§ What to produce: The full set of entries below must be returned exactly as shown.
• • •
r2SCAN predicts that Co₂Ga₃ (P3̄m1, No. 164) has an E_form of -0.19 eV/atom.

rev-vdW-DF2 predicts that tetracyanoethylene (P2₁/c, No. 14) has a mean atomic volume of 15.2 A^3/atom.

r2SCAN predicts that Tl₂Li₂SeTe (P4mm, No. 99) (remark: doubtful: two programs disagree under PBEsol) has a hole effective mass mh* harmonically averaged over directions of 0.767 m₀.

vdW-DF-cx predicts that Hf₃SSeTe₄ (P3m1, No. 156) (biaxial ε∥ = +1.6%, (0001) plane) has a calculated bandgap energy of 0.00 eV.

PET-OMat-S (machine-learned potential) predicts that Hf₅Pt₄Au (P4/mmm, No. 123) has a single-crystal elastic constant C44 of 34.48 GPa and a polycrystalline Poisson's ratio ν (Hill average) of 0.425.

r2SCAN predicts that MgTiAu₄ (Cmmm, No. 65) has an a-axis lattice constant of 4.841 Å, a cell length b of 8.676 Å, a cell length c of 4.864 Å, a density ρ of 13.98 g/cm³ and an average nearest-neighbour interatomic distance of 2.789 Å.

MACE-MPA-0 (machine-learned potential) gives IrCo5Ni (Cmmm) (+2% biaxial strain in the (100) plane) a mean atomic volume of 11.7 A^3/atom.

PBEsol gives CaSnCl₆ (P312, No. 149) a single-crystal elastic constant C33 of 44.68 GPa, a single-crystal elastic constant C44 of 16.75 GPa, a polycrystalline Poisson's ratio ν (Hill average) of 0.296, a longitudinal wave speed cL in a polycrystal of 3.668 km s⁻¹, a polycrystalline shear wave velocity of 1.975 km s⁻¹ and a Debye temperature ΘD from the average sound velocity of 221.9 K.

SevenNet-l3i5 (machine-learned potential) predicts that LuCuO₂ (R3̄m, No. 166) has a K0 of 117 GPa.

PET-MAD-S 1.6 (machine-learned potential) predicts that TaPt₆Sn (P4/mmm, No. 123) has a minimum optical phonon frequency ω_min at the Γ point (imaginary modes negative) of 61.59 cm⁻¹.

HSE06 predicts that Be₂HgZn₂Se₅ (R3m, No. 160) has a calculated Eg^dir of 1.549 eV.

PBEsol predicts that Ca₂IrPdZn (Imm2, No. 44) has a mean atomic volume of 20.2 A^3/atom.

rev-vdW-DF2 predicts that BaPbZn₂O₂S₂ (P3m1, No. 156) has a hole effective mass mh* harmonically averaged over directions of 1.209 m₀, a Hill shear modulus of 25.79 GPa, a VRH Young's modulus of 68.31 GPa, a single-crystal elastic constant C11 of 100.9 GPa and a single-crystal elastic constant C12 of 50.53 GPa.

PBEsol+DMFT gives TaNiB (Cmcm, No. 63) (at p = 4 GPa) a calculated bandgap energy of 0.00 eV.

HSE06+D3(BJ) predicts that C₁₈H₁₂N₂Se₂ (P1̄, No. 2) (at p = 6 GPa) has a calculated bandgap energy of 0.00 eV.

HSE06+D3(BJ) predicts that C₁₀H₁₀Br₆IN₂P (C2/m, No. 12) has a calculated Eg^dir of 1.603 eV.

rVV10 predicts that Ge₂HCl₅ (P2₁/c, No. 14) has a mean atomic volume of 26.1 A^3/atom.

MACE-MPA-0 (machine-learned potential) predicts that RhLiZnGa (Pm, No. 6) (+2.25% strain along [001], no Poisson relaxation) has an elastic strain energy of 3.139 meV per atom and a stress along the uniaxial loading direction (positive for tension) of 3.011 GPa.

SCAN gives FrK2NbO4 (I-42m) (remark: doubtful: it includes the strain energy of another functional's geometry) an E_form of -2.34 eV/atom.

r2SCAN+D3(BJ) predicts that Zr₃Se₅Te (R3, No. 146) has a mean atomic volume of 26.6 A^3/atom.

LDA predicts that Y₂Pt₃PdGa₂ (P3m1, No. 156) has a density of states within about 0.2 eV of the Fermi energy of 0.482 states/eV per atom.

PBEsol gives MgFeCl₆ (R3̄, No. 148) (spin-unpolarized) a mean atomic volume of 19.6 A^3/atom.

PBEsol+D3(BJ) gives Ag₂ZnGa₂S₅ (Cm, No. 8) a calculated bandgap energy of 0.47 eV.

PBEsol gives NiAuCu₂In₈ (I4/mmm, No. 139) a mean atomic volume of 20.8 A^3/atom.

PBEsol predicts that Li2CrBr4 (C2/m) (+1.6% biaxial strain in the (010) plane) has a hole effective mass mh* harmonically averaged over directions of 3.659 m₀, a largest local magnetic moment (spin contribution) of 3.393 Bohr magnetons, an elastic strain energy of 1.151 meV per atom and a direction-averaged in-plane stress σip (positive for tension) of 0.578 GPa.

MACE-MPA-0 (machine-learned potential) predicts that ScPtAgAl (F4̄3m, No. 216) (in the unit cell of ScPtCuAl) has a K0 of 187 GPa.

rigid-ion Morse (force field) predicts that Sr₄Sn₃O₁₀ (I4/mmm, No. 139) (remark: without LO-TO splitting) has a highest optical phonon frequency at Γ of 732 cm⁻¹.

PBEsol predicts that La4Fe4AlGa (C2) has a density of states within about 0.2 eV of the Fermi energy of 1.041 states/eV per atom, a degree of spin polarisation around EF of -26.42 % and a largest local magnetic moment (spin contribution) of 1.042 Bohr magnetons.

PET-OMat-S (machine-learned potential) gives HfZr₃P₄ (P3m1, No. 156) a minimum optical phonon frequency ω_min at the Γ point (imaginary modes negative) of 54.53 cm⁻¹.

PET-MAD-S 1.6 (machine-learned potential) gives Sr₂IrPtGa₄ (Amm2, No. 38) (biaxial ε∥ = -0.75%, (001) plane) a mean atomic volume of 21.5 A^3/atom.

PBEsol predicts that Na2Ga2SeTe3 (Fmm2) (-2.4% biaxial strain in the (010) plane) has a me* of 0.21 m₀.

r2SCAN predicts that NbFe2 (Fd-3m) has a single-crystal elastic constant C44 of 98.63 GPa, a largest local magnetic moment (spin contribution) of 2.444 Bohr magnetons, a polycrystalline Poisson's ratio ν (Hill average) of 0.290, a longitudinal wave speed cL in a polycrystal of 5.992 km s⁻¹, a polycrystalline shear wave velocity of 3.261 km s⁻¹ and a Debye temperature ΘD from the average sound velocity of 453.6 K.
• • •
§ Answer space:
r2SCAN predicts that Co₂Ga₃ (P3̄m1, No. 164) has an E_form of -0.19 eV/atom.

rev-vdW-DF2 predicts that tetracyanoethylene (P2₁/c, No. 14) has a mean atomic volume of 15.2 A^3/atom.

r2SCAN predicts that Tl₂Li₂SeTe (P4mm, No. 99) (remark: doubtful: two programs disagree under PBEsol) has a hole effective mass mh* harmonically averaged over directions of 0.767 m₀.

vdW-DF-cx predicts that Hf₃SSeTe₄ (P3m1, No. 156) (biaxial ε∥ = +1.6%, (0001) plane) has a calculated bandgap energy of 0.00 eV.

PET-OMat-S (machine-learned potential) predicts that Hf₅Pt₄Au (P4/mmm, No. 123) has a single-crystal elastic constant C44 of 34.48 GPa and a polycrystalline Poisson's ratio ν (Hill average) of 0.425.

r2SCAN predicts that MgTiAu₄ (Cmmm, No. 65) has an a-axis lattice constant of 4.841 Å, a cell length b of 8.676 Å, a cell length c of 4.864 Å, a density ρ of 13.98 g/cm³ and an average nearest-neighbour interatomic distance of 2.789 Å.

MACE-MPA-0 (machine-learned potential) gives IrCo5Ni (Cmmm) (+2% biaxial strain in the (100) plane) a mean atomic volume of 11.7 A^3/atom.

PBEsol gives CaSnCl₆ (P312, No. 149) a single-crystal elastic constant C33 of 44.68 GPa, a single-crystal elastic constant C44 of 16.75 GPa, a polycrystalline Poisson's ratio ν (Hill average) of 0.296, a longitudinal wave speed cL in a polycrystal of 3.668 km s⁻¹, a polycrystalline shear wave velocity of 1.975 km s⁻¹ and a Debye temperature ΘD from the average sound velocity of 221.9 K.

SevenNet-l3i5 (machine-learned potential) predicts that LuCuO₂ (R3̄m, No. 166) has a K0 of 117 GPa.

PET-MAD-S 1.6 (machine-learned potential) predicts that TaPt₆Sn (P4/mmm, No. 123) has a minimum optical phonon frequency ω_min at the Γ point (imaginary modes negative) of 61.59 cm⁻¹.

HSE06 predicts that Be₂HgZn₂Se₅ (R3m, No. 160) has a calculated Eg^dir of 1.549 eV.

PBEsol predicts that Ca₂IrPdZn (Imm2, No. 44) has a mean atomic volume of 20.2 A^3/atom.

rev-vdW-DF2 predicts that BaPbZn₂O₂S₂ (P3m1, No. 156) has a hole effective mass mh* harmonically averaged over directions of 1.209 m₀, a Hill shear modulus of 25.79 GPa, a VRH Young's modulus of 68.31 GPa, a single-crystal elastic constant C11 of 100.9 GPa and a single-crystal elastic constant C12 of 50.53 GPa.

PBEsol+DMFT gives TaNiB (Cmcm, No. 63) (at p = 4 GPa) a calculated bandgap energy of 0.00 eV.

HSE06+D3(BJ) predicts that C₁₈H₁₂N₂Se₂ (P1̄, No. 2) (at p = 6 GPa) has a calculated bandgap energy of 0.00 eV.

HSE06+D3(BJ) predicts that C₁₀H₁₀Br₆IN₂P (C2/m, No. 12) has a calculated Eg^dir of 1.603 eV.

rVV10 predicts that Ge₂HCl₅ (P2₁/c, No. 14) has a mean atomic volume of 26.1 A^3/atom.

MACE-MPA-0 (machine-learned potential) predicts that RhLiZnGa (Pm, No. 6) (+2.25% strain along [001], no Poisson relaxation) has an elastic strain energy of 3.139 meV per atom and a stress along the uniaxial loading direction (positive for tension) of 3.011 GPa.

SCAN gives FrK2NbO4 (I-42m) (remark: doubtful: it includes the strain energy of another functional's geometry) an E_form of -2.34 eV/atom.

r2SCAN+D3(BJ) predicts that Zr₃Se₅Te (R3, No. 146) has a mean atomic volume of 26.6 A^3/atom.

LDA predicts that Y₂Pt₃PdGa₂ (P3m1, No. 156) has a density of states within about 0.2 eV of the Fermi energy of 0.482 states/eV per atom.

PBEsol gives MgFeCl₆ (R3̄, No. 148) (spin-unpolarized) a mean atomic volume of 19.6 A^3/atom.

PBEsol+D3(BJ) gives Ag₂ZnGa₂S₅ (Cm, No. 8) a calculated bandgap energy of 0.47 eV.

PBEsol gives NiAuCu₂In₈ (I4/mmm, No. 139) a mean atomic volume of 20.8 A^3/atom.

PBEsol predicts that Li2CrBr4 (C2/m) (+1.6% biaxial strain in the (010) plane) has a hole effective mass mh* harmonically averaged over directions of 3.659 m₀, a largest local magnetic moment (spin contribution) of 3.393 Bohr magnetons, an elastic strain energy of 1.151 meV per atom and a direction-averaged in-plane stress σip (positive for tension) of 0.578 GPa.

MACE-MPA-0 (machine-learned potential) predicts that ScPtAgAl (F4̄3m, No. 216) (in the unit cell of ScPtCuAl) has a K0 of 187 GPa.

rigid-ion Morse (force field) predicts that Sr₄Sn₃O₁₀ (I4/mmm, No. 139) (remark: without LO-TO splitting) has a highest optical phonon frequency at Γ of 732 cm⁻¹.

PBEsol predicts that La4Fe4AlGa (C2) has a density of states within about 0.2 eV of the Fermi energy of 1.041 states/eV per atom, a degree of spin polarisation around EF of -26.42 % and a largest local magnetic moment (spin contribution) of 1.042 Bohr magnetons.

PET-OMat-S (machine-learned potential) gives HfZr₃P₄ (P3m1, No. 156) a minimum optical phonon frequency ω_min at the Γ point (imaginary modes negative) of 54.53 cm⁻¹.

PET-MAD-S 1.6 (machine-learned potential) gives Sr₂IrPtGa₄ (Amm2, No. 38) (biaxial ε∥ = -0.75%, (001) plane) a mean atomic volume of 21.5 A^3/atom.

PBEsol predicts that Na2Ga2SeTe3 (Fmm2) (-2.4% biaxial strain in the (010) plane) has a me* of 0.21 m₀.

r2SCAN predicts that NbFe2 (Fd-3m) has a single-crystal elastic constant C44 of 98.63 GPa, a largest local magnetic moment (spin contribution) of 2.444 Bohr magnetons, a polycrystalline Poisson's ratio ν (Hill average) of 0.290, a longitudinal wave speed cL in a polycrystal of 5.992 km s⁻¹, a polycrystalline shear wave velocity of 3.261 km s⁻¹ and a Debye temperature ΘD from the average sound velocity of 453.6 K.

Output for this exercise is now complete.